Using the lines below, work out the count of those that hold "type". Give the number only.

[Recorded data]
++++
First-principles data

When Al(Me-amd)(CH3)2 adsorbed on Al/Rh-terminated RhAl(110) (Me-amd: N,N'-dimethylacetamidinate) is calculated with rev-vdW-DF2 (remark: this method missed its lab check), the E$_{ads}$ (negative if bound) is -1.67 eV and the formation energy taking Al(s), CH$_4$(g), NH$_3$(g) and H$_2$(g) as the reference states is 2.92 eV.
When lithium impurity atoms dissolved in NiSi (space group Pnma, No. 62) (element-rich limits at μ$_i$ = μ$_i$(pure element) or where a vacancy formation energy reaches zero, other compounds neglected) is calculated with optB86b-vdW on r²SCAN geometries (remark: the same calculation in r2SCAN missed its lab check), the equilibrium activation energy for diffusion by the Si vacancy mechanism, relative to its most stable site (Ni-rich limit) is 2.02 eV and the equilibrium activation energy for diffusion by the Si vacancy mechanism, relative to its most stable site (Si-rich limit) is 3.00 eV.
When the gas-phase transition state leading from PtCl2(CO) and N2H4 to the oxidative-addition product Pt(NH2)2Cl2(CO) (singlet pathway) is calculated with ωB97X-D3(BJ) (remark: spin-contaminated), the absolute frequency of the imaginary mode is 481 1/cm, the carbon–nitrogen interatomic distance for the additional bond joining the reactants is 3.87 Å, the Mayer bond order of the additional C–N bond between the two reactants is 0.13, the Hirshfeld charge of the first reactant fragment is -0.10 e and the magnitude of the net spin population on the first reactant's atoms is 0.37.
When single Na atom on freestanding 1H-WSe$_2$ monolayer with one Se vacancy in the top Se layer is calculated with r²SCAN+rVV10 (remark: this method missed its lab check), the −ΔE$_{ads}$ at the most stable site, relative to the free atom is 2.05 eV, the saddle-point energy for passing through, measured from the free-atom limit is 4.23 eV, the adsorption energy at the most stable site relative to bulk Na, negative if more stable than the bulk is -0.92 eV, the transition-state energy for passing through the sheet, relative to bulk Na is 5.37 eV, the most favorable site energy, adatom on the perfect sheet as reference is -1.25 eV and the energy change from an adatom on the pristine sheet to the transition state for crossing the sheet is 5.04 eV.
When gaseous MoOCl(OiPr) (name: chloro(isopropoxo)oxomolybdenum) is calculated with ωB97M-V//ωB97X-D3(BJ), the proportion of Mo 4d character in the vertically ionised molecular orbital is 65 %, the proportion of Cl 3p character in the vertically ionised molecular orbital is 16 %, the proportion of O 2p character in the vertically ionised molecular orbital is 15 % and the root-mean-square (RMS) radius of the orbital from which the electron is removed in vertical ionization is 1.6 Å.
When the reaction Cl* + AsH3 → AsH2* + HCl on Si0.5Ge0.5(100)-(2×1), with one Cl on each dimer atom (1.22 nm² cell) is calculated with ωB97M-V//r²SCAN+rVV10 (remark: r2SCAN+rVV10 missed its lab check on barriers; one random arrangement of the alloy), the activation energy from the adsorbed state is 1.14 eV and the TS energy relative to separated reactants is 0.96 eV.
We ran rev-vdW-DF2 on dissociation of adsorbed SiCl$_3$F into SiCl$_2$F* and Cl* on Si-terminated NiSi$_2$(111) (remark: this method missed its lab check) and found that its energy barrier for the surface reaction from the adsorbed initial state is 0.74 eV and its E$_{TS}$ relative to the gas-phase reactant is 0.35 eV.
We ran LAK on r²SCAN geometries on an O atom (bonded to 4 In; to 3 In without the defect; 2.61 Å from the defect) at interstitial H (charge -1; as H on metal; nearest metals In at 1.8 Å, Ga at 1.9 Å, In at 2.8 Å, In at 3.0 Å and In at 3.2 Å) in a-In–Ga–Zn–O with cation ratio In:Ga:Zn = 3:1:1 (remark: such values missed their lab check; a learned potential made the glass; usually not the lowest form at this charge) and found that its ¹⁷O C_Q is -1.73 MHz.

Computed values

| Compound | Space group | Theory | Surface energy γ [J m-2] |
|---|---|---|---|
| (101)-oriented TiTaIr₂ surface | P4/mmm | DFT (r2SCAN) | 2.5 |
Simulation summary

a-SiO2 surface at a coverage of 4.1 OH/nm², band of the N-C stretch of CH3 bonded to N (mixed with the N-C stretch of CH2 bonded to C and N; skeletal bend at Hf bonded to three N and O; the highest in wavenumber of 3 such; one mode per cell) at the reacting site after the step O-H* + Hf(NEtMe)4 → O-Hf(NEtMe)3* + HNEtMe, cell area 1.5 nm² by r2SCAN+rVV10 (remark: such values missed their lab check in r2SCAN+rVV10; one small patch, and a learned potential made the glass; the product may have lower forms) → harmonic wavenumber 1177 1/cm
Si (silicon), complex of a substitutional germanium atom and hydrogen in an interstitial position, charge +1, nearly C3v symmetry, local vibrational mode: the only one, an asymmetric Si-H-Ge stretch by r2SCAN meta-GGA (remark: the structure may be metastable in r2SCAN; rough, as the stretch pulls hard on its neighbours) → harmonic wavenumber 2115 1/cm, harmonic vibrational frequency (64-site supercell, single k-point) 2119 1/cm, wavenumber ν̃ in the harmonic approximation for ²H on the defect's H site 1504 1/cm
β-Si3N4(0001) with 6.0 NH2 and 6.0 NH per nm², band of the rock of CH3 bonded to N (the 2nd highest in wavenumber of 4 such; one mode per cell) at the reacting site after the step N-H* + SiMe2(NMe2)2 → N-SiMe2(NMe2)* + HNMe2, 1.5 nm² cell by rev-vdW-DF2 (remark: such values missed their lab check in r2SCAN+rVV10; the product may have lower forms) → harmonic wavenumber 1130 1/cm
PuSn2 (001) (I41/amd, no. 141), top layer Sn, then Pu by DFT (r2SCAN) → azimuthally averaged tensile surface stress 0.1 N/m
epsilon-diiron nitride (10-10), top layer a half layer of Fe2N, then Fe2N and Fe2N by DFT (r2SCAN) → azimuthally averaged tensile surface stress 1.0 N/m
marcasite-type ruthenium dinitride (010), top layer N, then Ru by DFT (r2SCAN) → azimuthally averaged tensile surface stress -4.1 N/m
zinc-blende gallium(III) antimonide (110) (F-43m, no. 216), top layer GaSb, then GaSb by r2SCAN+rVV10 → azimuthally averaged tensile surface stress 0.5 N/m
Sc2InSe4 (023) (Cmcm, no. 63), top layer a half layer of Se, then Se and Se by DFT (r2SCAN) → azimuthally averaged tensile surface stress -0.1 N/m
SrIr4B4 (130) (P42/n, no. 86), top layer B, then B and Ir by DFT (r2SCAN) → azimuthally averaged tensile surface stress 1.2 N/m
CuP10 (-111) (P-1, no. 2), top layer P, then 2 Cu by r2SCAN+rVV10 → azimuthally averaged tensile surface stress 0.1 N/m
YNiO3 (Pnma), (121) surface, ending in O over 4 O and Y by DFT (r2SCAN) → azimuthally averaged tensile surface stress 1.0 N/m
Zr3Pt4 (11-20) (R-3, no. 148), top layer a half layer of Pt, then Zr by DFT (r2SCAN) → azimuthally averaged tensile surface stress 1.6 N/m
Eu4As2O (I4/mmm), (001) surface, ending in Eu over As by r2SCAN+rVV10 → azimuthally averaged tensile surface stress 0.9 N/m
Rb4P21I (001) (Cmcm, no. 63), top layer a half layer of Rb, then 2 P by r2SCAN+rVV10 → azimuthally averaged tensile surface stress -0.1 N/m
inverse spinel Zn2SnO4 (Imma), (110) surface, ending in half a plane of Zn over ZnSnO4 by DFT (r2SCAN) → azimuthally averaged tensile surface stress 0.7 N/m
rVV10 predicts that a neutral Se vacancy (site 4 of 6) in Pt4SSe6Te in Cm (24-atom cell, from the pure elements) has a formation enthalpy of 1.6 eV.
GGA-PBEsol gives a neutral missing Fe atom (site 2 of 4) in MgTa$_{3}$Fe$_{8}$ in Cm (supercell size: 36 atoms, reference: pure elements) (remark: doubtful: it relaxed to a cell whose proportions differ from the given one's by over 8%) a formation enthalpy of 2.2 eV.
MACE-MPA-0+D3(BJ) (machine-learned potential) predicts that a neutral Mg-on-Sn antisite in MgSn2O3 in Pmmn (24-atom cell, from the pure elements) has a formation enthalpy of -1.7 eV.
DFT-LDA gives a neutral In-on-Na antisite (site 1 of 2) in Na2InBiI6 in R3 (40-atom cell, from the pure elements) (remark: doubtful: it includes the strain energy of another functional's geometry) a formation enthalpy of 1.8 eV.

## SiH2Cl2 adsorbed on the (010) surface of NiSi with mixed Ni/Si termination (lattice parameters b < a < c)
rev-vdW-DF2 results
adsorption-induced change in zero-point energy: -0.02 eV
sum of net atomic Bader charges over the adsorbate: -0.16 e
change in work function due to adsorption of one adsorbate per 1.16 nm²: 0.22 eV
ω_max of the adsorbate (harmonic): 1532 cm⁻¹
First-principles data

| formula | symmetry | case | functional | remark | result |
|---|---|---|---|---|---|
| Au5In2Sn2 | P-3m1 | at 0.5 GPa | DFT-PBEsol | doubtful | electronic density of states near the Fermi level (within about 0.2 eV) 0.335 states/eV per atom |
| Ca2Ga2O5 | Ima2 | +2.4% uniaxial strain along [010], other dimensions held | DFT-r2SCAN | - | mean NN distance 1.996 angstrom; shortest Ga nearest-neighbour distance 1.835 angstrom; d_max from Ga to its first coordination shell 2.109 angstrom |
| Pd5Cu3 | P4/mmm | - | MACE-MPA-0 (machine-learned potential) | - | GH 44.82 GPa; modulus of elasticity (Hill average) 121.5 GPa; elastic stiffness constant C11 201.7 GPa; elastic stiffness constant C12 82.96 GPa; elastic stiffness constant C13 133.8 GPa; elastic stiffness constant C33 153.3 GPa |
| ordered Ge2.5Si1.5C3 | Cm | +1% isotropic strain within the (001) plane | DFT-r2SCAN | - | cell volume per atom 13.0 Å³/atom |
| Hf3ZrC2Te2 | P3m1 | - | DFT-r2SCAN | - | lattice constant a 3.531 angstrom; unit cell dimension c 13.13 angstrom; calculated density 10.61 g/cc; mean NN distance 2.488 angstrom |
| Cu4ZnCdSn2S8 | C2 | - | DFT-HSE06 | - | lattice constant a 7.772 angstrom; lattice parameter b 11.04 angstrom; unit cell dimension c 7.783 angstrom; calculated density 4.603 g/cc; mean NN distance 2.357 angstrom; cell angle beta (conventional cell) 90.01 ° |
| HfVS2Se2 | P-3m1 | - | rVV10 | - | cell volume per atom 22.0 Å³/atom |
| Ru2NiCuAl6 | Amm2 | - | PET-OMat-S (machine-learned potential) | - | cell volume per atom 13.6 Å³/atom |
| WReSeS3 | - | sheet, -1% uniaxial strain along a shortest lattice vector | DFT-r2SCAN | - | lattice constant a 3.151 angstrom; lattice parameter b 5.639 angstrom; mean NN distance 2.409 angstrom; out-of-plane distance between the outermost atoms 3.276 angstrom; shortest Re nearest-neighbour distance 2.370 angstrom; d_max from Re to its first coordination shell 2.536 angstrom |
| Mg2La3YO8 | Amm2 | - | TASK | - | median ħω of optical transitions 9.801 eV |
| LaYCu2O4 | P-3m1 | - | HSE06+BSE | doubtful | lowest direct exciton binding energy 0.949 eV; first bright exciton energy EX 3.295 eV; index of refraction at 589 nm (excitons included) 2.345 |
| ordered Al0.5Ga0.5Te | Cm | - | DFT (LDA) | doubtful: it includes the strain energy of another functional's geometry | ΔEf -0.32 eV per atom |
| TiIn2AlO6 | R3 | -2% isotropic strain within the (0001) plane | DFT-r2SCAN | - | lattice constant a 5.149 angstrom; unit cell dimension c 14.03 angstrom; calculated density 6.193 g/cc; mean NN distance 1.960 angstrom; shortest In nearest-neighbour distance 2.100 angstrom; d_max from In to its first coordination shell 2.295 angstrom |
| Mg4NiPtS8 | C2/m | -1.6% [100] uniaxial strain | PBEsol+DMFT | - | largest long-lived d-shell local moment in the paramagnetic state 0.154 μB; largest instantaneous d-shell magnetic moment 1.134 μB; QP mass enhancement 1.096 |
| Ru3Co2Ag5 | R-3m | - | DFT-r2SCAN | - | net magnetic moment μ 0.93 Bohr magnetons per atom |
| Sr3SnSe | Pm-3m | - | optB86b-vdW | - | GH 19.16 GPa; modulus of elasticity (Hill average) 47.45 GPa; elastic stiffness constant C11 82.47 GPa; elastic stiffness constant C12 4.11 GPa; elastic stiffness constant C44 11.34 GPa; Poisson's ratio (Voigt–Reuss–Hill average) 0.238 |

r2SCAN meta-GGA run on BaLaAl2O6 [P4/mmm] finished: density = 6.212 g/cm³, mean distance to the nearest neighbour = 2.071 Å, lattice constant a = 3.858 Å, lattice constant c = 7.652 Å, mean distance from the Al site to its 6 nearest neighbours = 1.926 Å
DFT (PBEsol) run on Gd3Cd7 [#65] finished: density = 9.069 g/cm³, mean distance to the nearest neighbour = 3.008 Å, lattice constant a = 4.916 Å, lattice constant b = 19.82 Å, lattice constant c = 4.731 Å, mean distance from the Cd site to its 12 nearest neighbours = 3.211 Å
HSE06+D3 run on Ga2TeSe [#186] finished: density = 5.136 g/cm³, mean distance to the nearest neighbour = 2.506 Å, lattice constant a = 3.923 Å, lattice constant c = 16.79 Å, mean distance from the Ga site to its 4 nearest neighbours = 2.536 Å
r2SCAN meta-GGA run on BeCu2SnSe4 [#42] finished: density = 5.503 g/cm³, mean distance to the nearest neighbour = 2.340 Å
DFT (PBEsol) run on Zr2CuAl [#123] finished: density = 6.437 g/cm³, mean distance to the nearest neighbour = 2.846 Å, lattice constant a = 3.016 Å, lattice constant c = 7.744 Å, mean distance from the Cu site to its 12 nearest neighbours = 2.879 Å
DFT (PBEsol) run on Fe8Pd3Pt2Ni3 [#38] finished: density = 11.14 g/cm³, mean distance to the nearest neighbour = 2.527 Å, lattice constant a = 2.622 Å, lattice constant b = 5.218 Å, lattice constant c = 29.04 Å, mean distance from the Pd site to its 12 nearest neighbours = 2.622 Å
r2SCAN meta-GGA run on Be4CdSe2Te3 [R3m] finished: density = 5.040 g/cm³, mean distance to the nearest neighbour = 2.364 Å, lattice constant a = 3.993 Å, lattice constant c = 49.33 Å, mean distance from the Be site to its 4 nearest neighbours = 2.410 Å
r2SCAN meta-GGA run on TiCu2 [#63] finished: density = 7.306 g/cm³, mean distance to the nearest neighbour = 2.581 Å, lattice constant a = 3.739 Å, lattice constant b = 11.06 Å, lattice constant c = 3.845 Å, mean distance from the Cu site to its first shell of neighbours = 2.646 Å
DFT (PBEsol) run on antifluorite K2SnCl6, -2.25% uniaxial deformation along [110] finished: density = 2.817 g/cm³, mean distance to the nearest neighbour = 2.656 Å, shortest distance from Sn to its first shell of neighbours = 2.433 Å, longest distance from Sn to its first shell of neighbours = 2.443 Å, mean transverse strain = 0.610 %; vs observed: unstrained K2SnCl6 (cubic, Fm-3m): density = 2.71 g/cm³
DFT (PBEsol) run on Ca3AlN3 [Cmcm] finished: density = 2.898 g/cm³, mean distance to the nearest neighbour = 2.048 Å, lattice constant a = 8.517 Å, lattice constant b = 10.24 Å, lattice constant c = 4.972 Å, mean distance from the Al site to its 3 nearest neighbours = 1.851 Å; vs observed: Ca3AlN3 (monoclinic, P21/c): density = 2.993 g/cm³ (single crystal, calculated from X-ray cell)
r2SCAN meta-GGA run on Al4GeSb2Se [#121] finished: density = 3.930 g/cm³, mean distance to the nearest neighbour = 2.527 Å, lattice constant a = 5.963 Å, lattice constant c = 11.96 Å, mean distance from the Al site to its 4 nearest neighbours = 2.586 Å
r2SCAN meta-GGA run on Sn2Pb11Si [#160] finished: density = 7.691 g/cm³, mean distance to the nearest neighbour = 2.909 Å, lattice constant a = 4.787 Å, lattice constant c = 83.06 Å, mean distance from the Pb site to its 4 nearest neighbours = 2.964 Å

Calculations on a free-standing (010) slab of monoclinic (P21/c) Hf0.5Zr0.5O2 with 6 cation layers (Hf planes alternating with Zr planes, H2O coverage: 1 per 27 Å² cell on each face) with r²SCAN+rVV10 (remark: not checked against measurements; sensitive to the arrangement of H) yield a spacing between cation layers 1 and 2 (counted from the face with the higher vacuum level) of 2.604 Å, a spacing between cation layers 2 and 3 (counted from the face with the higher vacuum level) of 2.612 Å, a spacing between cation layers 3 and 4 (counted from the face with the higher vacuum level) of 2.601 Å, a spacing between cation layers 4 and 5 (counted from the face with the higher vacuum level) of 2.612 Å and a spacing between cation layers 5 and 6 (counted from the face with the higher vacuum level) of 2.605 Å.

Calculations on a polar o-phase (Pca21) ZrO2 (010) film with 5 layers of metal ions and vacuum on both sides (polar along c, both faces bare) with r²SCAN+rVV10 (remark: not checked against measurements; it may have no barrier to the lower form; only metastable) yield a spacing between cation layers 1 and 2 (counted from the face with the higher vacuum level) of 2.603 Å, a spacing between cation layers 2 and 3 (counted from the face with the higher vacuum level) of 2.663 Å, a spacing between cation layers 3 and 4 (counted from the face with the higher vacuum level) of 2.548 Å and a spacing between cation layers 4 and 5 (counted from the face with the higher vacuum level) of 2.663 Å.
DFT results

At the PBEsol level, Pu substituting for U in USbS in P4/nmm (1 in 8) shows a ΔE_sub of -1.46 eV.
According to r2SCAN, titanium replacing scandium (next to 1 Pd, 4 Rh and 3 Zn) in Sc4Rh2PdZn in #166 (1 out of 16) has a ΔE_sub of 0.62 eV.
According to PET-MAD-S 1.6 (machine-learned potential), Sb substituting for Ru in hcp Ru in P63/mmc (1 in 36) has a ΔE_sub of 0.63 eV.
According to r2SCAN, Bi substituting for Sn in ScPt9Sn2 in P4/mmm (1 in 4) has a ΔE_sub of 1.60 eV.
According to PBEsol, gallium replacing silicon in YRh4Si2 in #136 (1 out of 8) has a ΔE_sub of 1.04 eV.
According to SevenNet-l3i5 (machine-learned potential), I substituting for Te in Pb4SSe2Te in P2/m (1 in 4) has a ΔE_sub of -0.25 eV.
According to r2SCAN+SOC, Na substituting for Sr in SrAg2S2 in P-3m1 (1 in 9) has a ΔE_sub of 3.19 eV.
According to HSE06, selenium replacing arsenic in BeGeAs2 in #122 (1 out of 20) (remark: doubtful: it includes the strain energy of another functional's geometry) has a ΔE_sub of 0.86 eV.
According to r2SCAN, nickel replacing tantalum in D022 TaAl3 (1 out of 9) has a ΔE_sub of 1.20 eV.
According to GAM, cadmium replacing indium (next to 4 As) in In4AlN2As3 in #8 (1 out of 12) has a ΔE_sub of 0.53 eV.
At the r2SCAN level, gallium replacing germanium in ordered Sn0.5Ge0.5O2 in #65 (1 out of 8) shows a ΔE_sub of 1.21 eV.
At the PBEsol level, indium replacing iridium in IrCoGe4 in #123 (1 out of 4) shows a ΔE_sub of 1.91 eV.
According to PET-OMat-S (machine-learned potential), lutetium replacing scandium in Sc3RuGa3Ge2 in #157 (1 out of 9) has a ΔE_sub of -0.01 eV.
At the LDA level, silver replacing zinc (site 3 of 3) in Ti2Zn5Sn in #55 (1 out of 20) (remark: doubtful: it includes the strain energy of another functional's geometry) shows a ΔE_sub of 0.52 eV.
According to PBEsol, tantalum replacing zirconium in ZrW2O8 in #31 (1 out of 4) has a ΔE_sub of 2.56 eV.
At the r2SCAN level, copper replacing gallium in zincblende GaSb (1 out of 16) (remark: doubtful) shows a ΔE_sub of 0.86 eV.
According to r2SCAN, calcium replacing barium in BaZn5 in #63 (1 out of 4) has a ΔE_sub of 0.17 eV.
At the PBEsol level, nickel replacing platinum (6-fold site) in Pt3Se4 in #141 (1 out of 12) shows a ΔE_sub of -0.01 eV.
At the PBEsol level, Al substituting for Mn in MnSe in I-4m2 (1 in 16) shows a ΔE_sub of -0.35 eV.
According to rev-vdW-DF2, tungsten replacing zirconium in HfZr2TiSi8 in #38 (1 out of 8) (remark: doubtful: it includes the strain energy of another functional's geometry) has a ΔE_sub of 2.79 eV.
According to r2SCAN+SOC, lead replacing aluminum in LaPt3Al2 in #191 (1 out of 12) (remark: doubtful: it includes the strain energy of another functional's geometry) has a ΔE_sub of 2.70 eV.
At the HSE06 level, antimony replacing cobalt (6-fold site) in Hf4Co7Ge6 in #229 (1 out of 14) (remark: doubtful: it includes the strain energy of another functional's geometry) shows a ΔE_sub of 4.84 eV.
At the SG4 level, rhenium replacing tantalum in C40 TaSi2 (1 out of 18) (remark: doubtful: it includes the strain energy of another functional's geometry) shows a ΔE_sub of 0.80 eV.
At the HSE06 level, gold replacing zinc in stannite-type Cu2ZnSiTe4 (1 out of 4) (remark: doubtful: it includes the strain energy of another functional's geometry) shows a ΔE_sub of 1.29 eV.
++++
**Answer to the problem**
2